Reproduce verbatim the final portion of the material below, from the line containing "chalcopyrite AgInSe2 &" through its last line, and nothing else.

-- Task input --
+===+
Simulation summary

Formula & Space group & Case & Theory & Remark & Result \\
\hline
Hg2Zn4S3Se3 & P1 & Mg substituting for Zn (site 2 of 4), 1 in 8 & r2SCAN & - & unit-cell parameter a 4.018 angstrom; b-axis lattice constant 6.633 angstrom; c lattice constant 10.71 angstrom; mean distance between the dopant and its 4 nearest neighbours 2.509 angstrom; atomic volume change ΔΩ/Ω$_{0}$ 1.280 % \\
BeZnCuGaS4 & I-4 & - & r2SCAN & - & ΔH$_{f}$ -0.91 eV/atom \\
N$_{8}$Sc$_{5}$Y$_{3}$ & P2/m & neutral vacant N site (Va$_\text{N}$) (site 4 of 4), 32-atom host supercell, chemical potentials taken from the elemental phases & mBEEF & doubtful: it includes the strain energy of another functional's geometry & defect formation enthalpy ΔH$_{f}$ 3.85 eV \\
C$_{4}$NbSi$_{2}$W & P3m1 & neutral vacant Si site (Va$_\text{Si}$) (site 1 of 2), 32-atom host supercell, chemical potentials taken from the elemental phases & PBEsol & - & defect formation enthalpy ΔH$_{f}$ 6.19 eV \\
CuSn$_{2}$ & Fm$\bar{3}$m & Sb-on-Sn substitution (Sb$_\text{Sn}$), 1/16 substitution & r2SCAN & doubtful & density of states N(E) averaged over approximately E$_{F}$ ± 0.4 eV 0.450 states/eV per atom \\
Mg$_{3}$S$_{7}$Zn$_{4}$ & Cm & neutral vacant Zn site (Va$_\text{Zn}$) (site 3 of 4), 42 atoms/cell & PBEsol & doubtful: the moment doesn't fit the electron count, so bands are partly filled on this k-mesh & calculated widest DOS gap near the Fermi level E$_{F}$ 2.404 eV; calculated energy separation between the highest filled and lowest empty states 0.000 eV \\
post-perovskite CaIrO$_{3}$ & - & (110) face, slab thickness = 6.0 Å & HSE06 & doubtful & ionisation energy 5.57 eV \\
CuNiRhZn & F$\bar{4}$3m & Cd-on-Cu substitution (Cd$_\text{Cu}$), 1/8 substitution & optPBE-vdW & - & density of states N(E) averaged over approximately E$_{F}$ ± 0.4 eV 1.188 states/eV per atom \\
Na2Al2SSe3 & C2 & neutral Se vacancy (site 2 of 2), 48-atom cell, from the pure elements & r2SCAN & - & defect formation enthalpy ΔH$_{f}$ 3.27 eV \\
wurtz-stannite Ag$_{2}$CdGeS$_{4}$ & - & Mo-on-Ag substitution (Mo$_\text{Ag}$), 1/8 substitution & HSE06 & doubtful: it includes the strain energy of another functional's geometry & substitutional energy 2.64 eV \\
Ti5In & Cmmm & - & HSE06 & - & density of states N(E) averaged over approximately E$_{F}$ ± 0.2 eV 0.933 states/eV per atom \\
AuCuPd$_{4}$Pt$_{2}$ & I4/mmm & - & PBEsol & doubtful & mixing enthalpy with respect to I4/mmm Pt$_{2}$AuCu$_{5}$ and I4/mmm Pt$_{2}$AuPd$_{5}$ -6.313 meV per atom \\
Al$_{4}$AsPSb$_{2}$ & Cm & (010) face, slab thickness = 4.1 Å & r2SCAN & - & surface energy per unit area 0.59 J m⁻² \\
AlNbRu$_{2}$ & Fm$\bar{3}$m & Sb-on-Ru substitution (Sb$_\text{Ru}$), 12.5% Sb-doped & SG4 & - & density of states N(E) averaged over approximately E$_{F}$ ± 0.4 eV 0.667 states/eV per atom \\
Lu$_{4}$S$_{4}$Te$_{3}$ & C2/m & - & r2SCAN & - & average volume per atom 26.3 Å³ per atom \\
NbRu4CuAl4 & Amm2 & (010) surface, 8.4 Å film & HSE06 & doubtful: it includes the strain energy of another functional's geometry & surface energy per unit area 2.33 J m⁻² \\
BaSb$_{2}$Th & R$\bar{3}$m & (11$\bar{2}$0) face, slab thickness = 9.2 Å & r2SCAN & - & surface energy per unit area 0.82 J m⁻² \\
Ge2Si5C & Cm & - & HSE03 & - & density of states N(E) averaged over approximately E$_{F}$ ± 0.4 eV 0.034 states/eV per atom \\
BGaIn$_{2}$P$_{4}$ & Pm & neutral vacant P site (Va$_\text{P}$) (site 4 of 4), 32 atoms/cell & r²SCAN+D4 & doubtful: the moment doesn't fit the electron count, so bands are partly filled on this k-mesh & total magnetic moment per cell 0.833 Bohr magnetons; largest local spin magnetic moment μ$_{spin}$ 0.126 Bohr magnetons \\
BaMgCu2 & R-3m & (11-20) surface, 9.0 Å film & HSE12s & doubtful: it includes the strain energy of another functional's geometry & surface energy per unit area 0.63 J m⁻² \\
LaNi2GeSb & P4/nmm & (110) surface, 6.4 Å film & HSE06 & - & workfunction 3.91 eV \\
Ca$_{2}$MgRh$_{3}$ & P6$_{3}$/mmc & (10$\bar{1}$0) face, slab thickness = 9.5 Å & BLYP & doubtful: it includes the strain energy of another functional's geometry & surface energy per unit area 1.00 J m⁻² \\
Al$_{4}$MoNi$_{2}$Ti & Pmm2 & - & optB88-vdW & - & density of states N(E) averaged over approximately E$_{F}$ ± 0.4 eV 0.679 states/eV per atom \\
Al$_{2}$MgO$_{4}$ & I4$_{1}$/amd & - & HSE06 & - & calculated widest DOS gap near the Fermi level E$_{F}$ 7.213 eV; calculated energy separation between the highest filled and lowest empty states 7.213 eV \\
HfZr3Se6Te2 & P3m1 & Cl substituting for Se (site 2 of 6), 1 in 24 & HSE06+D3(BJ) & - & density of states N(E) averaged over approximately E$_{F}$ ± 0.4 eV 0.181 states/eV per atom \\
perovskite CaCsH$_{3}$ & Pm$\bar{3}$m & neutral vacant H site (Va$_\text{H}$), 40 atoms/cell & AM05 & - & calculated widest DOS gap near the Fermi level E$_{F}$ 2.744 eV; calculated energy separation between the highest filled and lowest empty states 0.000 eV \\
chalcopyrite AgInSe2 & I-42d & - & TM & - & calculated energy separation between the highest filled and lowest empty states 0.186 eV \\
Y5Sc4In4 & I4/m & (101) surface, 13.2 Å film & r2SCAN & - & ⟨d$_{NN}$⟩ 3.028 angstrom; distance between the top and bottom atomic planes of the slab 12.00 angstrom; shortest interatomic distance d$_{min}$ 2.844 angstrom \\
K2NiF4 & I4/mmm & (001) surface, 6.5 Å film & HSE06 & not the ground state & ⟨d$_{NN}$⟩ 2.226 angstrom; distance between the top and bottom atomic planes of the slab 3.997 angstrom; shortest interatomic distance d$_{min}$ 1.999 angstrom \\
AgAs$_{2}$ & P2$_{1}$/c & (110) face, slab thickness = 11.9 Å & TASK & - & workfunction 4.95 eV \\
NiPd$_{2}$Te$_{6}$ & C2/m & (010) face, slab thickness = 8.0 Å & PBEsol & - & workfunction 4.68 eV \\
CuAl5 & P4/mmm & (101) surface, 5.4 Å film & LDA & - & density of states N(E) averaged over approximately E$_{F}$ ± 0.2 eV 0.488 states/eV per atom \\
+===+
-- Response area --
chalcopyrite AgInSe2 & I-42d & - & TM & - & calculated energy separation between the highest filled and lowest empty states 0.186 eV \\
Y5Sc4In4 & I4/m & (101) surface, 13.2 Å film & r2SCAN & - & ⟨d$_{NN}$⟩ 3.028 angstrom; distance between the top and bottom atomic planes of the slab 12.00 angstrom; shortest interatomic distance d$_{min}$ 2.844 angstrom \\
K2NiF4 & I4/mmm & (001) surface, 6.5 Å film & HSE06 & not the ground state & ⟨d$_{NN}$⟩ 2.226 angstrom; distance between the top and bottom atomic planes of the slab 3.997 angstrom; shortest interatomic distance d$_{min}$ 1.999 angstrom \\
AgAs$_{2}$ & P2$_{1}$/c & (110) face, slab thickness = 11.9 Å & TASK & - & workfunction 4.95 eV \\
NiPd$_{2}$Te$_{6}$ & C2/m & (010) face, slab thickness = 8.0 Å & PBEsol & - & workfunction 4.68 eV \\
CuAl5 & P4/mmm & (101) surface, 5.4 Å film & LDA & - & density of states N(E) averaged over approximately E$_{F}$ ± 0.2 eV 0.488 states/eV per atom \\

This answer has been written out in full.